EXERCISE: Of all the lines below, return only those starting with the line holding "TlWSbO6 [Ima2] by" and going on through the line holding "Te12Mo2Pb3 [F-43c], (110)", exactly as written.

*** Opening of RECORDS FOR THE EXERCISE ***

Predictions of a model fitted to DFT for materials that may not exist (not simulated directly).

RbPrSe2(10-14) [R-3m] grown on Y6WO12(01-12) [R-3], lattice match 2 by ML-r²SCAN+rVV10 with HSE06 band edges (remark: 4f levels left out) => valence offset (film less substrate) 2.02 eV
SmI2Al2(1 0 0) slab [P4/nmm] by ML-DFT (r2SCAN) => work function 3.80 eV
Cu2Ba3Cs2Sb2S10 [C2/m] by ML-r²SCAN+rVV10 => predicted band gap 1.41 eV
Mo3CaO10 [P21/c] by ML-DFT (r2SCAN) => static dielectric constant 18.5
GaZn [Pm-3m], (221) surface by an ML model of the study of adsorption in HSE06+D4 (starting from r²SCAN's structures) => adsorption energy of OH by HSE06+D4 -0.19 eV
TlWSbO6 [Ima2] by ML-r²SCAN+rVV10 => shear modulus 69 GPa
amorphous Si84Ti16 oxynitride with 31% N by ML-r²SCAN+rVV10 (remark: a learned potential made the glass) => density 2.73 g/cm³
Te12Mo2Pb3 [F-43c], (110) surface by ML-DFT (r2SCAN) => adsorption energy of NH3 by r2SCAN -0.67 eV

*** Close of RECORDS FOR THE EXERCISE ***
*** Opening of RECORDS FOR THE EXERCISE ***

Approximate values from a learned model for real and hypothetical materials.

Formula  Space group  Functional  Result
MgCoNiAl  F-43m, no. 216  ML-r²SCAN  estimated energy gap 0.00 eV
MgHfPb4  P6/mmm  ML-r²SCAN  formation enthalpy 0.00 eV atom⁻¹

*** Close of RECORDS FOR THE EXERCISE ***
*** Opening of RECORDS FOR THE EXERCISE ***

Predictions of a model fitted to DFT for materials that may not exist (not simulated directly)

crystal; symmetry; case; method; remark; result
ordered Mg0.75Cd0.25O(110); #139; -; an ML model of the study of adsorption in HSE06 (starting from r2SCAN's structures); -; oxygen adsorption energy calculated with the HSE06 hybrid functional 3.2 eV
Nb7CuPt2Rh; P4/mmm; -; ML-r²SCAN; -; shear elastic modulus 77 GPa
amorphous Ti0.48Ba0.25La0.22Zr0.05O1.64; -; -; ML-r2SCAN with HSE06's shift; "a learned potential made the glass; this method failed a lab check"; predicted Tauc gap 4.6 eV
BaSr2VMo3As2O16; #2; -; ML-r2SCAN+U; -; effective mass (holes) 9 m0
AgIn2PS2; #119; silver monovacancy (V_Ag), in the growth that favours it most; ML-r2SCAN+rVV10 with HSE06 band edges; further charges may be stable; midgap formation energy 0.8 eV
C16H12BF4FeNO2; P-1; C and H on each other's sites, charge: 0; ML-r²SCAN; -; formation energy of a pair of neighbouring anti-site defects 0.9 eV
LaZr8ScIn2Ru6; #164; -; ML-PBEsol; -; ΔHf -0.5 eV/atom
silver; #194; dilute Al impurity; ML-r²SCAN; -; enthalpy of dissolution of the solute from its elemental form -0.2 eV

*** Close of RECORDS FOR THE EXERCISE ***

RESULT FOR THIS EXERCISE:
TlWSbO6 [Ima2] by ML-r²SCAN+rVV10 => shear modulus 69 GPa
amorphous Si84Ti16 oxynitride with 31% N by ML-r²SCAN+rVV10 (remark: a learned potential made the glass) => density 2.73 g/cm³
Te12Mo2Pb3 [F-43c], (110) surface by ML-DFT (r2SCAN) => adsorption energy of NH3 by r2SCAN -0.67 eV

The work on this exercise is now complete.